> **Exercise brief**:
Quote exactly, and only, the lines of the material below from the line with "10¹⁷ | −0.428" through the line with "With four different".

> **Material shown**:

★ ★ ★ ★ ★

| 300 | 3×10¹⁸ | −0.100 | −535 | −528 | −522 | −524 | −487 | 2.71×10¹⁶ |
| 300 | 10¹⁹ | −0.069 | −431 | −424 | −419 | −420 | −384 | 9.00×10¹⁶ |
| 300 | 3×10¹⁹ | −0.039 | −337 | −329 | −326 | −326 | −292 | 2.68×10¹⁷ |
| 300 | 10²⁰ | −0.004 | −233 | −225 | −227 | −223 | −194 | 8.71×10¹⁷ |
| 300 | 3×10²⁰ | +0.036 | −138 | −128 | −146 | −130 | −112 | 2.41×10¹⁸ |
| 300 | 10²¹ | +0.109 | −24 | −7 | −58 | −25 | −41 | 5.45×10¹⁸ |
| 600 | 10¹⁷ | −0.428 | −869 | −856 | −894 | −865 | −854 | 6.63×10¹⁴ |
| 600 | 3×10¹⁷ | −0.371 | −775 | −762 | −799 | −770 | −759 | 1.99×10¹⁵ |
| 600 | 10¹⁸ | −0.309 | −671 | −658 | −695 | −667 | −655 | 6.63×10¹⁵ |
| 600 | 3×10¹⁸ | −0.252 | −576 | −563 | −601 | −572 | −561 | 1.99×10¹⁶ |
| 600 | 10¹⁹ | −0.189 | −472 | −459 | −497 | −468 | −457 | 6.61×10¹⁶ |
| 600 | 3×10¹⁹ | −0.131 | −377 | −364 | −403 | −373 | −363 | 1.97×10¹⁷ |
| 600 | 10²⁰ | −0.066 | −272 | −259 | −300 | −269 | −260 | 6.40×10¹⁷ |
| 600 | 3×10²⁰ | +0.001 | −174 | −160 | −208 | −173 | −169 | 1.78×10¹⁸ |
| 600 | 10²¹ | +0.103 | −59 | −43 | −113 | −70 | −74 | 4.43×10¹⁸ |
| 900 | 10¹⁷ | −0.682 | −892 | −880 | −929 | −895 | −888 | 5.21×10¹⁴ |
| 900 | 3×10¹⁷ | −0.596 | −798 | −785 | −835 | −800 | −793 | 1.56×10¹⁵ |
| 900 | 10¹⁸ | −0.503 | −694 | −681 | −731 | −697 | −689 | 5.21×10¹⁵ |
| 900 | 3×10¹⁸ | −0.418 | −599 | −587 | −637 | −602 | −595 | 1.56×10¹⁶ |
| 900 | 10¹⁹ | −0.324 | −495 | −483 | −533 | −498 | −491 | 5.20×10¹⁶ |
| 900 | 3×10¹⁹ | −0.238 | −400 | −388 | −438 | −404 | −396 | 1.55×10¹⁷ |
| 900 | 10²⁰ | −0.141 | −296 | −283 | −335 | −300 | −293 | 5.06×10¹⁷ |
| 900 | 3×10²⁰ | −0.046 | −199 | −186 | −241 | −205 | −199 | 1.43×10¹⁸ |
| 900 | 10²¹ | +0.085 | −91 | −78 | −139 | −104 | −96 | 3.85×10¹⁸ |

With four different tenths of the k-points left out of the fit, the mean S at 300 K and 10¹⁹ electrons per cm³ is −418.8, −419.1, −419.3 and −421.1.

#### Limits

The error bar on a Seebeck coefficient from the bands alone is its largest change when a tenth of the k-points is left out of the fit. That covers the sampling alone, and not the functional or the model. Along (0.01, 0.31, 0.95) and [1 0 0] the electrons' mass is over 3, so their motion that way would be by hopping, and band transport's values along it aren't to be believed. Spin–orbit coupling is left out of F3-1, F3-89 and F3-376, though heavy elements make up much of a band edge in the run that relaxed the cell, so that side's mass is uncertain. No power factor of F3-1 is given for holes. The holes' conductivity mass is over 3 electron masses, so they would go only about an atomic spacing between collisions, and band transport doesn't describe them. No power factor of F3-1 is given for electrons. It would need the static permittivity and the elastic constants of this cell from DFT. The holes are so heavy that they may hop, and the Seebeck coefficient of a band then doesn't apply. The bands are taken as rigid, and as they are at 0 K. Whether the crystal can be doped so far, or survives these temperatures, isn't decided here.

★ ★ ★ ★ ★

> **Exercise response**:
| 600 | 10¹⁷ | −0.428 | −869 | −856 | −894 | −865 | −854 | 6.63×10¹⁴ |
| 600 | 3×10¹⁷ | −0.371 | −775 | −762 | −799 | −770 | −759 | 1.99×10¹⁵ |
| 600 | 10¹⁸ | −0.309 | −671 | −658 | −695 | −667 | −655 | 6.63×10¹⁵ |
| 600 | 3×10¹⁸ | −0.252 | −576 | −563 | −601 | −572 | −561 | 1.99×10¹⁶ |
| 600 | 10¹⁹ | −0.189 | −472 | −459 | −497 | −468 | −457 | 6.61×10¹⁶ |
| 600 | 3×10¹⁹ | −0.131 | −377 | −364 | −403 | −373 | −363 | 1.97×10¹⁷ |
| 600 | 10²⁰ | −0.066 | −272 | −259 | −300 | −269 | −260 | 6.40×10¹⁷ |
| 600 | 3×10²⁰ | +0.001 | −174 | −160 | −208 | −173 | −169 | 1.78×10¹⁸ |
| 600 | 10²¹ | +0.103 | −59 | −43 | −113 | −70 | −74 | 4.43×10¹⁸ |
| 900 | 10¹⁷ | −0.682 | −892 | −880 | −929 | −895 | −888 | 5.21×10¹⁴ |
| 900 | 3×10¹⁷ | −0.596 | −798 | −785 | −835 | −800 | −793 | 1.56×10¹⁵ |
| 900 | 10¹⁸ | −0.503 | −694 | −681 | −731 | −697 | −689 | 5.21×10¹⁵ |
| 900 | 3×10¹⁸ | −0.418 | −599 | −587 | −637 | −602 | −595 | 1.56×10¹⁶ |
| 900 | 10¹⁹ | −0.324 | −495 | −483 | −533 | −498 | −491 | 5.20×10¹⁶ |
| 900 | 3×10¹⁹ | −0.238 | −400 | −388 | −438 | −404 | −396 | 1.55×10¹⁷ |
| 900 | 10²⁰ | −0.141 | −296 | −283 | −335 | −300 | −293 | 5.06×10¹⁷ |
| 900 | 3×10²⁰ | −0.046 | −199 | −186 | −241 | −205 | −199 | 1.43×10¹⁸ |
| 900 | 10²¹ | +0.085 | −91 | −78 | −139 | −104 | −96 | 3.85×10¹⁸ |

With four different tenths of the k-points left out of the fit, the mean S at 300 K and 10¹⁹ electrons per cm³ is −418.8, −419.1, −419.3 and −421.1.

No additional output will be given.